→ **How to complete this task**: Let the output be exactly the lines from the one containing "C_Q -244 MHz |" through the end of the records below, both included.

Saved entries
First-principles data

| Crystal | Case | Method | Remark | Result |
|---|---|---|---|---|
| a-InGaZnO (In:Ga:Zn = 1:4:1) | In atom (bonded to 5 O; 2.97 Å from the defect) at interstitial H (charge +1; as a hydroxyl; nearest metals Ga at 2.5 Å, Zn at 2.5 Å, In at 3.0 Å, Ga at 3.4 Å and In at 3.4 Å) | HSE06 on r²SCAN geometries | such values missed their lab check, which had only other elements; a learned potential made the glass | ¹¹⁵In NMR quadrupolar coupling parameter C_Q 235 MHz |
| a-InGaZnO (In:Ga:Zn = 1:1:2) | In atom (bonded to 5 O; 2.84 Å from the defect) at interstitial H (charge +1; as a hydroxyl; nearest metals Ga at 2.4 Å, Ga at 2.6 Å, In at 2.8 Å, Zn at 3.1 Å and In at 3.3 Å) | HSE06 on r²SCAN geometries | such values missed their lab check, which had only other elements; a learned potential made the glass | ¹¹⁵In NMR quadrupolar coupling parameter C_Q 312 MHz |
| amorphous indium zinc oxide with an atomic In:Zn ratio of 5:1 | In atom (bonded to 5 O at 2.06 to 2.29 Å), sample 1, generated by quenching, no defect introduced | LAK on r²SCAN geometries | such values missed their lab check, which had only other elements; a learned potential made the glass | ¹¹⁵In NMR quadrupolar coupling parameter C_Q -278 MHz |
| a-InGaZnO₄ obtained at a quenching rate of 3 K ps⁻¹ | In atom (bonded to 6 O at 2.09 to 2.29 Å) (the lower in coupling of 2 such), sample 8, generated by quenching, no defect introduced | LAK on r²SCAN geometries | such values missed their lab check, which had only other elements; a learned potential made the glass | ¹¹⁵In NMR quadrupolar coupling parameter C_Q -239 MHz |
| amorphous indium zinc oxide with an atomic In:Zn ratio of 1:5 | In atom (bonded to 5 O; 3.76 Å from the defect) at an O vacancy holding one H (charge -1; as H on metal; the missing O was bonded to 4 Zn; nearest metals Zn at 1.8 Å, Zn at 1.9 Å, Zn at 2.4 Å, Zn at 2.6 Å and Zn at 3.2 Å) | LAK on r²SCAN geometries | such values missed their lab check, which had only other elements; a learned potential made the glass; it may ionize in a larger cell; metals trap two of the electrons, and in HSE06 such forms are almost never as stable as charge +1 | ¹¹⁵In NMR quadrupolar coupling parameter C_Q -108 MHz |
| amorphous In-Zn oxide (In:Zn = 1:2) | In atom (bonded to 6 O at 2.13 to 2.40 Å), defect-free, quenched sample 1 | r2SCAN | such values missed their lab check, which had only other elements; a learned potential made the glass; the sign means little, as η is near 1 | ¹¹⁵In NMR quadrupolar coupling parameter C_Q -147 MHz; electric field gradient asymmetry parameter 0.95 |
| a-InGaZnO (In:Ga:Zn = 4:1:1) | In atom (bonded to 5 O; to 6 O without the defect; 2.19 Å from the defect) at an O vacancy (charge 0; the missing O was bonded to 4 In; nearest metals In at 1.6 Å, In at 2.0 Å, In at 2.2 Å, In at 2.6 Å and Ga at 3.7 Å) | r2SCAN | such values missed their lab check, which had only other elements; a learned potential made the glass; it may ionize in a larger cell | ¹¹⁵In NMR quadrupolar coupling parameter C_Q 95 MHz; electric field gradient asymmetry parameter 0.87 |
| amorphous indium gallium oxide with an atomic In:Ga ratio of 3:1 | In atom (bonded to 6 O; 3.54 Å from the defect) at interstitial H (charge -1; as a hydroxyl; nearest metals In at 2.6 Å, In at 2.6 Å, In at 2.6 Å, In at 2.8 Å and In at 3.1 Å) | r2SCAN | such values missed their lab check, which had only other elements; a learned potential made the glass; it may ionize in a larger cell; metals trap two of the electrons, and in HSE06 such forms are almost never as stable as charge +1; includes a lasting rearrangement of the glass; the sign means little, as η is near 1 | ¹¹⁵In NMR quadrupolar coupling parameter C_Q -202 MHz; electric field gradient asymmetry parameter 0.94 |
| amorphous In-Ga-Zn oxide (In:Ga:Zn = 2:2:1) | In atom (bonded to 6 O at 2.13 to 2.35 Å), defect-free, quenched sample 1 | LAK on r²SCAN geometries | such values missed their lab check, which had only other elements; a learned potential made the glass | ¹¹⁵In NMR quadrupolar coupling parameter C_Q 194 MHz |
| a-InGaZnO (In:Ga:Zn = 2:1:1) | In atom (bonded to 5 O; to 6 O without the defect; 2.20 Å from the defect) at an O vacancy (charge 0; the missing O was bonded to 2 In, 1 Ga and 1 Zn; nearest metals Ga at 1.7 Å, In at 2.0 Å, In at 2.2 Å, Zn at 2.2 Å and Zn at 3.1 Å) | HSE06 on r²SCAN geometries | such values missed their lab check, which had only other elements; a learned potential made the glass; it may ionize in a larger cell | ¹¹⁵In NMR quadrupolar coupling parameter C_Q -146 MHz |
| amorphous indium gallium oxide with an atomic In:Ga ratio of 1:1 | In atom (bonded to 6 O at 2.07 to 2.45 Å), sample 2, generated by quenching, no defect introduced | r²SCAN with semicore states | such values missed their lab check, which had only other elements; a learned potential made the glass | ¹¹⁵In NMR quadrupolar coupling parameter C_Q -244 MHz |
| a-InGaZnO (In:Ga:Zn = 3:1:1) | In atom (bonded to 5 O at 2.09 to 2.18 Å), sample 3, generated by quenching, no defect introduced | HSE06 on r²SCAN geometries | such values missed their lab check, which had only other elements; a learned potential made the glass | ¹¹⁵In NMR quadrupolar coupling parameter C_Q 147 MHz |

→ **Output of the task**:
| amorphous indium gallium oxide with an atomic In:Ga ratio of 1:1 | In atom (bonded to 6 O at 2.07 to 2.45 Å), sample 2, generated by quenching, no defect introduced | r²SCAN with semicore states | such values missed their lab check, which had only other elements; a learned potential made the glass | ¹¹⁵In NMR quadrupolar coupling parameter C_Q -244 MHz |
| a-InGaZnO (In:Ga:Zn = 3:1:1) | In atom (bonded to 5 O at 2.09 to 2.18 Å), sample 3, generated by quenching, no defect introduced | HSE06 on r²SCAN geometries | such values missed their lab check, which had only other elements; a learned potential made the glass | ¹¹⁵In NMR quadrupolar coupling parameter C_Q 147 MHz |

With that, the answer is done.